Work item — Going through the entries below, copy out each line that contains "group".

Data excerpts —
= Beginning of Section =
Task: estimate the hybrid DFT (HSE06) result for orthorhombic PdPtS2 (space group No. 47).
Answer: calculated E_g (direct) 1.27 eV and D_calc 8.10 g/cm3

Task: estimate the DFT (r2SCAN) result for trigonal KFe4O7 (space group No. 149).
Answer: volume per atom 12.8 Å³/atom

Q: What does r2SCAN+rVV10 give for monoclinic TlSnF3 (space group No. 7)?
A: The incompressibility is 22 GPa.

Task: estimate the DFT (r2SCAN) result for tetragonal GdBi2O4I (space group No. 123).
Answer: calculated band gap 1.72 eV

| Compound | Symmetry | Case | Method | Remark | Result |
|---|---|---|---|---|---|
| metallic rhodium (Rh) | Fm-3m, No. 225 | O bound to a monovacancy | r²SCAN | not checked against measurements | log10 of the vacancies per host atom needed to trap half of the O (100 °C) -22.0; log10 of the vacancies per host atom needed to trap half of the O (400 °C) -12.6; log10 of the vacancies per host atom needed to trap half of the O (800 °C) -8.3 |
| gaseous WFCl3 | - | name: trichlorofluorotungsten | B2GP-PLYP-D3(BJ)//ωB97X-D3(BJ) | not checked against measurements; spin-contaminated | vertical electron affinity 1.32 eV |
| Al0.67Sc0.33N (wurtzite), Y content 8.33% of cation sites | - | (0001)-oriented film at -1% biaxial strain, single Al28Sc16Y4N48 special quasirandom structure, lowest unconstrained polarization-switching path found for 48 formula units | r2SCAN+rVV10 | - | volume per cation site (at the transition state) 24.26 Å³; c/a ratio (at the transition state) 1.568; calculated band gap (at the transition state) 3.26 eV |
| isolated Al⁰–P⁰ atom pair | - | zero of energy at infinitely separated atoms, lowest electronic state obtained | scalar-relativistic PBE0 | not checked against measurements | interaction energy (1.5 Å apart) 5.586 eV; interaction energy (1.6 Å apart) 2.660 eV; interaction energy (1.8 Å apart) -0.430 eV; interaction energy (2 Å apart) -1.953 eV |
= End of Section =
Finished task —
Task: estimate the hybrid DFT (HSE06) result for orthorhombic PdPtS2 (space group No. 47).
Task: estimate the DFT (r2SCAN) result for trigonal KFe4O7 (space group No. 149).
Q: What does r2SCAN+rVV10 give for monoclinic TlSnF3 (space group No. 7)?
Task: estimate the DFT (r2SCAN) result for tetragonal GdBi2O4I (space group No. 123).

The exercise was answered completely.